■ TRY IT ■
Needed from the data below: every line from the one with "ML-r²SCAN predicts that the (11-20)" up to and including the one with "ML-r²SCAN predicts that V13S16", repeated exactly and with nothing else.

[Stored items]

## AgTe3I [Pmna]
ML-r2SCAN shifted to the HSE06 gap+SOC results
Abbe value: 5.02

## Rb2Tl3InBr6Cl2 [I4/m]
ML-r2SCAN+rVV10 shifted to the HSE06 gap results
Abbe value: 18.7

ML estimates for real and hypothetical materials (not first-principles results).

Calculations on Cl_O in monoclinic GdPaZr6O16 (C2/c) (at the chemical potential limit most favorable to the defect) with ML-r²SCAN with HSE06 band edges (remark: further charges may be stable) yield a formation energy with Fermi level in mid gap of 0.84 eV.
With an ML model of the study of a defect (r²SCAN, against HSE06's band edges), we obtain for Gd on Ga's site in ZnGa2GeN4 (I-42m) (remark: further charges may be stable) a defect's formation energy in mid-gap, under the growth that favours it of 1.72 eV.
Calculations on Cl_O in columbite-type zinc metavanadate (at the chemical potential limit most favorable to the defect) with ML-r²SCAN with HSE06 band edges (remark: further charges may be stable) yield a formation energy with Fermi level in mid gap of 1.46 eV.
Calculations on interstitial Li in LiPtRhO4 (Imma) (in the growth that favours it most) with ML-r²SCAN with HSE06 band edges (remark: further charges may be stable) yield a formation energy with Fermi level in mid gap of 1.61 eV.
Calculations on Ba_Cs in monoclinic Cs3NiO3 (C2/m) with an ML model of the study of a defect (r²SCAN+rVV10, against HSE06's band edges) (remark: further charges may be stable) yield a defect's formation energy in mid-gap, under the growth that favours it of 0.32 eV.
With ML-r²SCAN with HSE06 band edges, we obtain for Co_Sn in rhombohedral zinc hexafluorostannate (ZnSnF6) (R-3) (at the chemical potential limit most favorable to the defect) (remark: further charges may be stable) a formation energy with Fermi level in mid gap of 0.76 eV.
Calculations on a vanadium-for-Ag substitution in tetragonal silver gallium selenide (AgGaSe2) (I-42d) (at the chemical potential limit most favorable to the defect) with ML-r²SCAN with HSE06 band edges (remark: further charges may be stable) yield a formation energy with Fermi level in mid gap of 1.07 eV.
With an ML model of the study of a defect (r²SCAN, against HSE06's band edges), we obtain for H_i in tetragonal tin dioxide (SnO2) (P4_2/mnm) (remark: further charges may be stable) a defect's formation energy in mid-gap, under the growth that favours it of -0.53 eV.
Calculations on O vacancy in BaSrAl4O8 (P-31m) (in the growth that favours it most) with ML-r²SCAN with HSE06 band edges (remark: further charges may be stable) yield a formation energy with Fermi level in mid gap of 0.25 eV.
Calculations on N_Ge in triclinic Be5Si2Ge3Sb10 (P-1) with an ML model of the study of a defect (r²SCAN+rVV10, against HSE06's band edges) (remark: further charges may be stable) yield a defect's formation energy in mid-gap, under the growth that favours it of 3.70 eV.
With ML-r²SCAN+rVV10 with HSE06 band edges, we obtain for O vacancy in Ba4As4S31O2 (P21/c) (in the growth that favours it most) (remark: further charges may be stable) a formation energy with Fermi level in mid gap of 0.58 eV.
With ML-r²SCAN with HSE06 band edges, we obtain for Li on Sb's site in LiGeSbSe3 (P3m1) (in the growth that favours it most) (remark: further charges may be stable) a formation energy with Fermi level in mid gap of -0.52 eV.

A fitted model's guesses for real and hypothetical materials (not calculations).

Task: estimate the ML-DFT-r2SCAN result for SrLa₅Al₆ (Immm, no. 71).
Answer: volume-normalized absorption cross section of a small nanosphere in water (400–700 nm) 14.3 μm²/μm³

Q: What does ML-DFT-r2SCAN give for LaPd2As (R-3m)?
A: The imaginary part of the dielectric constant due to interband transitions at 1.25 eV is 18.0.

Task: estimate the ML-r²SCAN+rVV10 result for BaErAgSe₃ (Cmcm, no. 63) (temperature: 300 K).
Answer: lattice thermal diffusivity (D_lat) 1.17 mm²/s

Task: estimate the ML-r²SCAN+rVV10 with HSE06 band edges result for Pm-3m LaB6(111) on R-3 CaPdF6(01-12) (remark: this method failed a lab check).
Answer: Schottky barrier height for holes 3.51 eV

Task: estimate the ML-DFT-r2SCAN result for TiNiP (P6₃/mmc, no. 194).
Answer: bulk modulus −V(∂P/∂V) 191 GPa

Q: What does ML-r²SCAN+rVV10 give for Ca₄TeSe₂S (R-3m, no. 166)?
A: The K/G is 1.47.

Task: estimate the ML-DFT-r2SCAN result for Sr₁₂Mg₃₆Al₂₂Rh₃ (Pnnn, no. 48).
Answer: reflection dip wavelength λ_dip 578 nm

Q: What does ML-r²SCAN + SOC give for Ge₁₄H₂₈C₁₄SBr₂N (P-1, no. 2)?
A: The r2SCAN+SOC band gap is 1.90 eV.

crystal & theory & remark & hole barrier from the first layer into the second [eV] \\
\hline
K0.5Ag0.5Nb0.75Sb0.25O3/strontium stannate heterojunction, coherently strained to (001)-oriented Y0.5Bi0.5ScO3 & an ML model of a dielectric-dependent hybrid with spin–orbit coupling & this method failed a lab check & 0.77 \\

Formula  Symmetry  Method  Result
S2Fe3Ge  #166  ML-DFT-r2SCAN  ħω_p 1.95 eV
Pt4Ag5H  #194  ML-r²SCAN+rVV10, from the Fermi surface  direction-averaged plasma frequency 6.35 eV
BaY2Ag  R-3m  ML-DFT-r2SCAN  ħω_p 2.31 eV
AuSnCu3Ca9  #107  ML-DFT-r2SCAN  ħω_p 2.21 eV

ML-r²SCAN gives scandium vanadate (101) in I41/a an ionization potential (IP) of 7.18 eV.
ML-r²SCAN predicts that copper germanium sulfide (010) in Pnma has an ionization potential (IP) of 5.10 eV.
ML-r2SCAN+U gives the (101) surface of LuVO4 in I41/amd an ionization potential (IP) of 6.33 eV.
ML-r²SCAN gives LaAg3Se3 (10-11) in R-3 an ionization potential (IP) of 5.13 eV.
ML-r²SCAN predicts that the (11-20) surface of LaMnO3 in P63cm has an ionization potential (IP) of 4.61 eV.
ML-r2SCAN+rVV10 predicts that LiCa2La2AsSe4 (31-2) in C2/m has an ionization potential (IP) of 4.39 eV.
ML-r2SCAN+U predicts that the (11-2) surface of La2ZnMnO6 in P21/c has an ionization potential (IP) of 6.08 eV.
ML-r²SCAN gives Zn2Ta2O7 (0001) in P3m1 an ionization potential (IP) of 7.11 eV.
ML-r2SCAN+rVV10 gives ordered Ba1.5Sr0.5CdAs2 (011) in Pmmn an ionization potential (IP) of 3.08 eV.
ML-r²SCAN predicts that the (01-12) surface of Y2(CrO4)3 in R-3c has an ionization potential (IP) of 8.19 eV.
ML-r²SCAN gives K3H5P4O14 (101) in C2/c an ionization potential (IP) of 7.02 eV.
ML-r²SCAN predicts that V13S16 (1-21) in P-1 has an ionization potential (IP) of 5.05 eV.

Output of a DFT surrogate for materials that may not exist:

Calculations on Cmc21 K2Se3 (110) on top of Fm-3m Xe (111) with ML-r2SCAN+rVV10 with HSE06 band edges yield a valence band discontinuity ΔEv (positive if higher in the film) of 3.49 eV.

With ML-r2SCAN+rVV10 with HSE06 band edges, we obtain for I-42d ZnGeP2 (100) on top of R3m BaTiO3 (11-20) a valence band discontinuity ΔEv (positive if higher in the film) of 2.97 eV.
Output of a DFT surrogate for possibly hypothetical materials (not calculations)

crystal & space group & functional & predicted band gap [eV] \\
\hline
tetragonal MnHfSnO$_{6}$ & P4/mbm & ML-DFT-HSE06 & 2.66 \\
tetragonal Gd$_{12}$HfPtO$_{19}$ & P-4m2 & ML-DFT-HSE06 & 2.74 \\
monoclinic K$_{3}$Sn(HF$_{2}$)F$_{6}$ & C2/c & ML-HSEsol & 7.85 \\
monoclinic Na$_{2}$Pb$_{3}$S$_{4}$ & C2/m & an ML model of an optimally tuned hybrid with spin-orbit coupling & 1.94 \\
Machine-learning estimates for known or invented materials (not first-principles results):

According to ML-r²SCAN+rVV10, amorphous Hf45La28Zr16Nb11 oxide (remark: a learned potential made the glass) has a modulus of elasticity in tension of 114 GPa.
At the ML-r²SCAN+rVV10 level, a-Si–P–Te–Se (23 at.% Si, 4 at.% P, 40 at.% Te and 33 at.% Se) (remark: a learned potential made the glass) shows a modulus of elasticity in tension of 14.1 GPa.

■ SOLUTION TO THIS EXERCISE ■
ML-r²SCAN predicts that the (11-20) surface of LaMnO3 in P63cm has an ionization potential (IP) of 4.61 eV.
ML-r2SCAN+rVV10 predicts that LiCa2La2AsSe4 (31-2) in C2/m has an ionization potential (IP) of 4.39 eV.
ML-r2SCAN+U predicts that the (11-2) surface of La2ZnMnO6 in P21/c has an ionization potential (IP) of 6.08 eV.
ML-r²SCAN gives Zn2Ta2O7 (0001) in P3m1 an ionization potential (IP) of 7.11 eV.
ML-r2SCAN+rVV10 gives ordered Ba1.5Sr0.5CdAs2 (011) in Pmmn an ionization potential (IP) of 3.08 eV.
ML-r²SCAN predicts that the (01-12) surface of Y2(CrO4)3 in R-3c has an ionization potential (IP) of 8.19 eV.
ML-r²SCAN gives K3H5P4O14 (101) in C2/c an ionization potential (IP) of 7.02 eV.
ML-r²SCAN predicts that V13S16 (1-21) in P-1 has an ionization potential (IP) of 5.05 eV.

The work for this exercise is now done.